** WORK INSTRUCTION **
From the data below, return the exact lines starting at the line containing "Si 2.48 3.753 14.511" and ending at the line containing "Si 2.729 11.093 9.718", both included, and nothing else.

** ENTRIES SHOWN **
Relaxed structures from a DFT study of SiH2F adsorbed on Si-terminated C54-TiSi2(111)

They can include metastable forms and reference structures, such as a clean host or a free molecule. Learned potentials proposed many of the starting structures, and made any amorphous part.

A slab (FH2Si49Ti24), relaxed in rev-vdW-DF2 with the first 30 atoms held:
76
Lattice="11.8869 0 0 -3.2621 11.4608 0 0 0 22.5" pbc="T T F"
Si 0.07 2.651 6
Si 6.014 2.651 6
Si 2.945 6.471 6
Si 8.889 6.471 6
Si -0.123 10.292 6
Si 5.82 10.292 6
Si 3.042 1.896 6.934
Si 8.986 1.896 6.934
Si -0.026 5.716 6.934
Si 5.917 5.716 6.934
Si 2.849 9.536 6.934
Si 8.792 9.536 6.934
Ti 5.072 0.384 7.256
Ti 11.016 0.384 7.256
Ti 2.004 4.204 7.256
Ti 7.947 4.204 7.256
Ti -1.065 8.024 7.256
Ti 4.879 8.024 7.256
Ti -0.968 3.448 8.19
Ti 4.975 3.448 8.19
Ti 1.907 7.269 8.19
Ti 7.85 7.269 8.19
Ti -1.162 11.089 8.19
Ti 4.782 11.089 8.19
Si 1.062 1.936 8.512
Si 7.005 1.936 8.512
Si 3.937 5.757 8.512
Si 9.88 5.757 8.512
Si 0.868 9.577 8.512
Si 6.812 9.577 8.512
Si 3.995 1.208 9.458
Si 9.935 1.212 9.455
Si 6.869 5.038 9.456
Si 0.911 5.051 9.452
Si -2.148 8.855 9.452
Si 3.803 8.851 9.455
Si 8.869 3.465 9.736
Si -0.156 7.286 9.737
Si 5.798 7.277 9.727
Si 2.728 11.094 9.729
Si 8.66 11.092 9.721
Si 2.888 3.464 9.751
Si -0.035 2.731 10.509
Si 5.937 2.724 10.51
Si 2.82 6.51 10.524
Si 8.769 6.522 10.541
Si -0.244 10.337 10.538
Si 5.699 10.343 10.538
Ti 1.978 1.169 11.106
Ti 7.927 1.182 11.133
Ti 4.875 5.007 11.143
Ti 1.798 8.828 11.133
Ti 7.738 8.826 11.119
Ti -1.078 5.009 11.152
Ti 4.936 0.437 11.891
Ti 10.852 0.442 11.885
Ti 7.793 4.292 11.884
Ti -1.235 8.102 11.893
Ti 4.759 8.113 11.877
Ti 1.842 4.303 12.007
Si -2.341 10.399 12.248
Si 3.791 2.694 12.282
Si 9.709 2.757 12.271
Si 0.706 6.603 12.273
Si 6.669 6.578 12.276
Si 3.616 10.388 12.252
Si 0.133 2.55 12.835
Si 6.148 2.614 12.869
Si 9.002 6.449 12.903
Si 3.039 6.575 12.864
Si -0.013 10.28 12.898
Si 5.944 10.258 12.905
H 1.742 4.397 14.005
Si 2.896 3.409 14.337
H 2.308 2.375 15.233
F 3.911 4.275 15.253

A slab (FH2Si49Ti24), relaxed in rev-vdW-DF2 with the first 30 atoms held:
76
Lattice="11.8869 0 0 -3.2621 11.4608 0 0 0 22.5" pbc="T T F"
Si 0.07 2.651 6
Si 6.014 2.651 6
Si 2.945 6.471 6
Si 8.889 6.471 6
Si -0.123 10.292 6
Si 5.82 10.292 6
Si 3.042 1.896 6.934
Si 8.986 1.896 6.934
Si -0.026 5.716 6.934
Si 5.917 5.716 6.934
Si 2.849 9.536 6.934
Si 8.792 9.536 6.934
Ti 5.072 0.384 7.256
Ti 11.016 0.384 7.256
Ti 2.004 4.204 7.256
Ti 7.947 4.204 7.256
Ti -1.065 8.024 7.256
Ti 4.879 8.024 7.256
Ti -0.968 3.448 8.19
Ti 4.975 3.448 8.19
Ti 1.907 7.269 8.19
Ti 7.85 7.269 8.19
Ti -1.162 11.089 8.19
Ti 4.782 11.089 8.19
Si 1.062 1.936 8.512
Si 7.005 1.936 8.512
Si 3.937 5.757 8.512
Si 9.88 5.757 8.512
Si 0.868 9.577 8.512
Si 6.812 9.577 8.512
Si 3.99 1.215 9.452
Si 9.941 1.208 9.456
Si 0.923 5.031 9.454
Si 6.872 5.028 9.46
Si -2.141 8.859 9.456
Si 3.786 8.869 9.452
Si 8.864 3.45 9.727
Si 2.91 3.451 9.722
Si -0.143 7.283 9.736
Si 2.719 11.104 9.736
Si 8.673 11.095 9.727
Si 5.763 7.284 9.751
Si -0.05 2.702 10.538
Si 5.891 2.696 10.537
Si 2.838 6.548 10.514
Si 8.81 6.546 10.514
Si -0.243 10.341 10.541
Si 5.691 10.327 10.526
Ti 1.99 1.185 11.119
Ti 7.935 1.188 11.131
Ti -1.086 5.001 11.126
Ti 4.855 4.992 11.108
Ti 1.797 8.829 11.148
Ti 7.752 8.83 11.142
Ti 4.903 0.46 11.892
Ti 10.898 0.472 11.878
Ti 1.844 4.266 11.885
Ti 7.814 4.253 11.892
Ti -1.218 8.112 11.884
Ti 4.709 8.112 12.006
Si 9.757 2.747 12.25
Si 3.799 2.759 12.25
Si 6.679 6.519 12.273
Si 0.695 6.574 12.269
Si -2.342 10.398 12.279
Si 3.584 10.422 12.276
Si 3.005 6.382 12.848
Si 0.199 2.619 12.905
Si 6.126 2.639 12.898
Si 9.037 6.423 12.873
Si -0.007 10.266 12.902
Si 5.913 10.392 12.866
H 4.673 8.235 13.994
Si 5.934 7.38 14.321
H 6.84 8.248 15.124
F 5.362 6.254 15.333

A slab (FH2Si49Ti24), relaxed in rev-vdW-DF2 with the first 30 atoms held:
76
Lattice="11.8869 0 0 -3.2621 11.4608 0 0 0 22.5" pbc="T T F"
Si 0.07 2.651 6
Si 6.014 2.651 6
Si 2.945 6.471 6
Si 8.889 6.471 6
Si -0.123 10.292 6
Si 5.82 10.292 6
Si 3.042 1.896 6.934
Si 8.986 1.896 6.934
Si -0.026 5.716 6.934
Si 5.917 5.716 6.934
Si 2.849 9.536 6.934
Si 8.792 9.536 6.934
Ti 5.072 0.384 7.256
Ti 11.016 0.384 7.256
Ti 2.004 4.204 7.256
Ti 7.947 4.204 7.256
Ti -1.065 8.024 7.256
Ti 4.879 8.024 7.256
Ti -0.968 3.448 8.19
Ti 4.975 3.448 8.19
Ti 1.907 7.269 8.19
Ti 7.85 7.269 8.19
Ti -1.162 11.089 8.19
Ti 4.782 11.089 8.19
Si 1.062 1.936 8.512
Si 7.005 1.936 8.512
Si 3.937 5.757 8.512
Si 9.88 5.757 8.512
Si 0.868 9.577 8.512
Si 6.812 9.577 8.512
Si 0.923 5.03 9.445
Si 3.784 8.858 9.449
Si 3.993 1.209 9.455
Si 9.943 1.207 9.459
Si 6.878 5.034 9.456
Si -2.139 8.852 9.461
Si 8.868 3.45 9.734
Si 2.921 3.458 9.721
Si -0.144 7.274 9.72
Si 5.783 7.276 9.743
Si 2.729 11.1 9.739
Si 8.675 11.092 9.726
Si -0.056 2.698 10.543
Si 5.897 2.692 10.54
Si 8.793 6.533 10.543
Si -0.245 10.347 10.545
Si 5.689 10.321 10.524
Si 2.846 6.555 10.607
Ti 1.99 1.185 11.124
Ti 7.936 1.178 11.132
Ti -1.065 5.007 11.128
Ti 4.875 4.998 11.12
Ti 1.789 8.832 11.116
Ti 7.744 8.828 11.142
Ti 4.922 0.451 11.897
Ti 10.902 0.456 11.885
Ti 1.846 4.229 11.883
Ti 7.818 4.259 11.896
Ti -1.177 8.076 11.901
Ti 4.751 8.08 11.983
Si 3.821 2.738 12.239
Si 6.723 6.546 12.202
Si 0.843 6.58 12.211
Si 9.766 2.747 12.258
Si -2.31 10.381 12.26
Si 3.595 10.394 12.276
Si 0.212 2.593 12.912
Si 6.148 2.62 12.905
Si 9.041 6.419 12.908
Si 0.028 10.235 12.906
Si 5.936 10.355 12.859
Si 3.162 6.083 12.992
H 5.216 8.24 13.863
Si 4.219 7.3 14.621
H 5.111 6.535 15.535
F 3.314 8.283 15.525

A slab (FH2Si49Ti24), relaxed in rev-vdW-DF2 with the first 30 atoms held:
76
Lattice="11.8869 0 0 -3.2621 11.4608 0 0 0 22.5" pbc="T T F"
Si 0.07 2.651 6
Si 6.014 2.651 6
Si 2.945 6.471 6
Si 8.889 6.471 6
Si -0.123 10.292 6
Si 5.82 10.292 6
Si 3.042 1.896 6.934
Si 8.986 1.896 6.934
Si -0.026 5.716 6.934
Si 5.917 5.716 6.934
Si 2.849 9.536 6.934
Si 8.792 9.536 6.934
Ti 5.072 0.384 7.256
Ti 11.016 0.384 7.256
Ti 2.004 4.204 7.256
Ti 7.947 4.204 7.256
Ti -1.065 8.024 7.256
Ti 4.879 8.024 7.256
Ti -0.968 3.448 8.19
Ti 4.975 3.448 8.19
Ti 1.907 7.269 8.19
Ti 7.85 7.269 8.19
Ti -1.162 11.089 8.19
Ti 4.782 11.089 8.19
Si 1.062 1.936 8.512
Si 7.005 1.936 8.512
Si 3.937 5.757 8.512
Si 9.88 5.757 8.512
Si 0.868 9.577 8.512
Si 6.812 9.577 8.512
Si 0.918 5.043 9.447
Si 4 1.209 9.457
Si 9.932 1.206 9.458
Si 6.875 5.034 9.454
Si -2.144 8.852 9.458
Si 3.802 8.851 9.46
Si 2.908 3.449 9.726
Si 8.87 3.455 9.736
Si -0.15 7.281 9.732
Si 5.795 7.275 9.736
Si 2.73 11.096 9.739
Si 8.662 11.091 9.731
Si -0.051 2.707 10.538
Si 5.913 2.706 10.527
Si 2.827 6.519 10.539
Si 8.767 6.524 10.539
Si -0.24 10.331 10.539
Si 5.691 10.339 10.542
Ti 1.983 1.166 11.09
Ti 7.937 1.187 11.145
Ti -1.078 5.005 11.134
Ti 4.878 5 11.111
Ti 1.797 8.821 11.131
Ti 7.739 8.825 11.126
Ti 4.929 0.453 11.902
Ti 10.87 0.453 11.903
Ti 1.866 4.261 11.928
Ti 7.802 4.275 11.893
Ti -1.212 8.093 11.899
Ti 4.731 8.086 11.901
Si 3.773 2.739 12.245
Si 0.738 6.576 12.24
Si 9.764 2.76 12.265
Si 6.677 6.571 12.273
Si -2.331 10.395 12.258
Si 3.613 10.387 12.268
Si 0.216 2.607 12.891
Si 6.105 2.638 12.889
Si 3.073 6.412 12.899
Si 9.016 6.433 12.897
Si 5.952 10.25 12.902
Si -0.001 10.272 12.901
Si 2.48 3.753 14.511
H 2.453 2.34 15.03
H 3.755 4.359 15.04
F 1.32 4.536 15.367

A slab (FH2Si49Ti24), relaxed in rev-vdW-DF2 with the first 30 atoms held:
76
Lattice="11.8869 0 0 -3.2621 11.4608 0 0 0 22.5" pbc="T T F"
Si 0.07 2.651 6
Si 6.014 2.651 6
Si 2.945 6.471 6
Si 8.889 6.471 6
Si -0.123 10.292 6
Si 5.82 10.292 6
Si 3.042 1.896 6.934
Si 8.986 1.896 6.934
Si -0.026 5.716 6.934
Si 5.917 5.716 6.934
Si 2.849 9.536 6.934
Si 8.792 9.536 6.934
Ti 5.072 0.384 7.256
Ti 11.016 0.384 7.256
Ti 2.004 4.204 7.256
Ti 7.947 4.204 7.256
Ti -1.065 8.024 7.256
Ti 4.879 8.024 7.256
Ti -0.968 3.448 8.19
Ti 4.975 3.448 8.19
Ti 1.907 7.269 8.19
Ti 7.85 7.269 8.19
Ti -1.162 11.089 8.19
Ti 4.782 11.089 8.19
Si 1.062 1.936 8.512
Si 7.005 1.936 8.512
Si 3.937 5.757 8.512
Si 9.88 5.757 8.512
Si 0.868 9.577 8.512
Si 6.812 9.577 8.512
Si 3.798 8.85 9.446
Si 3.997 1.21 9.462
Si 9.923 1.214 9.452
Si 0.932 5.026 9.459
Si 6.868 5.029 9.455
Si -2.133 8.854 9.456
Si 2.926 3.45 9.726
Si 8.866 3.457 9.738
Si -0.145 7.268 9.733
Si 5.795 7.277 9.72
Si 2.729 11.093 9.718
Si 8.661 11.095 9.749
Si -0.06 2.681 10.522
Si 5.894 2.702 10.546
Si 2.818 6.516 10.543
Si 8.771 6.51 10.539
Si -0.227 10.35 10.543
Si 5.719 10.37 10.604
Ti 1.992 1.186 11.143
Ti 7.928 1.186 11.124
Ti -1.076 4.998 11.127
Ti 4.864 5.001 11.123
Ti 1.807 8.825 11.126
Ti 7.747 8.815 11.113
Ti 4.959 0.432 11.903
Ti 1.89 4.275 11.883
Ti 7.797 4.269 11.897
Ti 4.722 8.047 11.882
Ti -1.196 8.078 11.896
Ti 10.884 0.433 11.991
Si 6.695 6.556 12.237
Si -2.299 10.364 12.227
Si 3.717 10.393 12.207
Si 3.825 2.737 12.26
Si 9.738 2.758 12.27
Si 0.754 6.566 12.254
Si 6.161 2.596 12.907
Si 0.191 2.71 12.857
Si 3.087 6.412 12.913
Si 9.021 6.439 12.904
Si 0.026 10.235 12.906
Si 6.036 9.898 12.998
H 11.194 0.699 13.888
Si 6.98 11.176 14.642
H 9.375 0.562 15.506
F 8.022 10.397 15.602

** OUTPUT **
Si 2.48 3.753 14.511
H 2.453 2.34 15.03
H 3.755 4.359 15.04
F 1.32 4.536 15.367

A slab (FH2Si49Ti24), relaxed in rev-vdW-DF2 with the first 30 atoms held:
76
Lattice="11.8869 0 0 -3.2621 11.4608 0 0 0 22.5" pbc="T T F"
Si 0.07 2.651 6
Si 6.014 2.651 6
Si 2.945 6.471 6
Si 8.889 6.471 6
Si -0.123 10.292 6
Si 5.82 10.292 6
Si 3.042 1.896 6.934
Si 8.986 1.896 6.934
Si -0.026 5.716 6.934
Si 5.917 5.716 6.934
Si 2.849 9.536 6.934
Si 8.792 9.536 6.934
Ti 5.072 0.384 7.256
Ti 11.016 0.384 7.256
Ti 2.004 4.204 7.256
Ti 7.947 4.204 7.256
Ti -1.065 8.024 7.256
Ti 4.879 8.024 7.256
Ti -0.968 3.448 8.19
Ti 4.975 3.448 8.19
Ti 1.907 7.269 8.19
Ti 7.85 7.269 8.19
Ti -1.162 11.089 8.19
Ti 4.782 11.089 8.19
Si 1.062 1.936 8.512
Si 7.005 1.936 8.512
Si 3.937 5.757 8.512
Si 9.88 5.757 8.512
Si 0.868 9.577 8.512
Si 6.812 9.577 8.512
Si 3.798 8.85 9.446
Si 3.997 1.21 9.462
Si 9.923 1.214 9.452
Si 0.932 5.026 9.459
Si 6.868 5.029 9.455
Si -2.133 8.854 9.456
Si 2.926 3.45 9.726
Si 8.866 3.457 9.738
Si -0.145 7.268 9.733
Si 5.795 7.277 9.72
Si 2.729 11.093 9.718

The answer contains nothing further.